> [Your assignment]: Write out again, exactly, the lines below starting at the one with "Crystal; Space group;" and ending at the one with "ordered Sn0.5Si0.5O2 &".
--- Information shown Enclosed Below ---
Computed values

Crystal; Space group; Method; net magnetic moment μ [μB/atom]
cubic intermetallic TaFeRhZn; F-43m; r2SCAN; 0.00
hexagonal rubidium mercury fluoride (Rb5Hg3F12); P-62m; r2SCAN; 0.05
monoclinic intermetallic La2Y3Pt2; C2/m; r2SCAN; 0.17
CsNpSeF2; Cmcm; r²SCAN+rVV10; 0.80
hexagonal yttrium molybdenum antimonide (Y6MoSb2); P-62m; r²SCAN+rVV10; 0.08
Fr2CuI4; P21/m; r²SCAN+rVV10; 0.00
monoclinic C14H10MnN6Ni; C2/m; r²SCAN+rVV10; 0.00
cubic intermetallic Nb6FeNi; Pm-3; r2SCAN; 0.00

Calculated properties

Compound & Space group & Case & Theory & Remark & Result \\
\hline
ordered Sn0.5Si0.5O2 & I-4 & pressurized to 5 GPa & DSH & - & calculated direct band gap 7.344 eV \\
GaAlB2As4 & Pm & - & DD-r2SCANH & - & calculated band gap 1.17 eV \\
RhAg4 & I4/m & - & MS0 & - & volume 16.2 Å³/atom \\
Cd7S3SeTe3 & R3m & - & PET-OMat-S (machine-learned potential) & - & c44 12.70 GPa; polycrystalline Poisson's ratio ν (Hill average) 0.341; aggregate compressional wave velocity VP 3.453 km/s; S-wave velocity of the polycrystalline material 1.698 km/s; θD from the mean sound velocity 181.0 K \\
lanthanum tantalum oxide LaTaO4 & I41/a & +3.6% (001) biaxial strain & DFT (PBEsol) & - & energy relative to the unstrained structure 25.85 meV/atom; mean biaxial stress (tension positive) 7.690 GPa \\
B3PAsSb & P3m1 & -0.75% (0001) biaxial strain & DFT (r2SCAN) & - & volume 14.3 Å³/atom \\
HfFe5 intermetallic & F-43m & [110] axis strained uniaxially by +3.6% & DFT (r2SCAN) & - & magnetic moment per atom 1.96 μB per atom \\
sodium barium strontium antimonide Na2BaSrSb2 & P-4m2 & - & AFQMC & - & atomisation energy per atom 2.822 eV/atom \\
Pt5In & P2/m & - & DFT (PBEsol) & - & volume 15.6 Å³/atom \\
Zr3Pd4BiAs3 & I222 & - & DFT (r2SCAN) & doubtful & directional harmonic mean hole mass ⟨1/mh*⟩⁻¹ 0.344 mₑ \\
double perovskite Sr2AlNbO6 & - & [111] axis strained uniaxially by +3% & DFT (r2SCAN) & - & calculated band gap 3.37 eV \\
InGa5P6 & R3 & - & hybrid DFT (HSE06) & - & unit-cell parameter a 6.763 angstrom; c-axis lattice parameter 19.28 angstrom; theoretical density 4.235 g/cm3; mean NN distance 2.379 angstrom \\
Calculated properties

* Fe₃CoB₄ (iron cobalt boride) (Pm), -0.75% biaxial strain in the (001) plane: PBE volume 8 Å³ per atom
* InGaAlSb₃ (indium gallium aluminum antimonide) (P3m1), +1% biaxial strain in the (0001) plane: PBE lowest optical phonon at the zone centre (negative if imaginary) 34.64 cm⁻¹
* WPb₂TeO₈ (I4̄), on the lattice of Ba2WTeO8: HSE06@PBE calculated band gap 4.0 eV
* CoNiSi₄ (cobalt nickel silicide) (C2/m), -1.5% biaxial strain in the (010) plane: LDA density of states within about 0.4 eV of the Fermi level 0.175 states/eV per atom, energy relative to the unstrained cell 6.300 meV/atom, mean in-plane stress, positive in tension -5.706 GPa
--- End of Enclosed Information shown ---
> [Answer]:
Crystal; Space group; Method; net magnetic moment μ [μB/atom]
cubic intermetallic TaFeRhZn; F-43m; r2SCAN; 0.00
hexagonal rubidium mercury fluoride (Rb5Hg3F12); P-62m; r2SCAN; 0.05
monoclinic intermetallic La2Y3Pt2; C2/m; r2SCAN; 0.17
CsNpSeF2; Cmcm; r²SCAN+rVV10; 0.80
hexagonal yttrium molybdenum antimonide (Y6MoSb2); P-62m; r²SCAN+rVV10; 0.08
Fr2CuI4; P21/m; r²SCAN+rVV10; 0.00
monoclinic C14H10MnN6Ni; C2/m; r²SCAN+rVV10; 0.00
cubic intermetallic Nb6FeNi; Pm-3; r2SCAN; 0.00

Calculated properties

Compound & Space group & Case & Theory & Remark & Result \\
\hline
ordered Sn0.5Si0.5O2 & I-4 & pressurized to 5 GPa & DSH & - & calculated direct band gap 7.344 eV \\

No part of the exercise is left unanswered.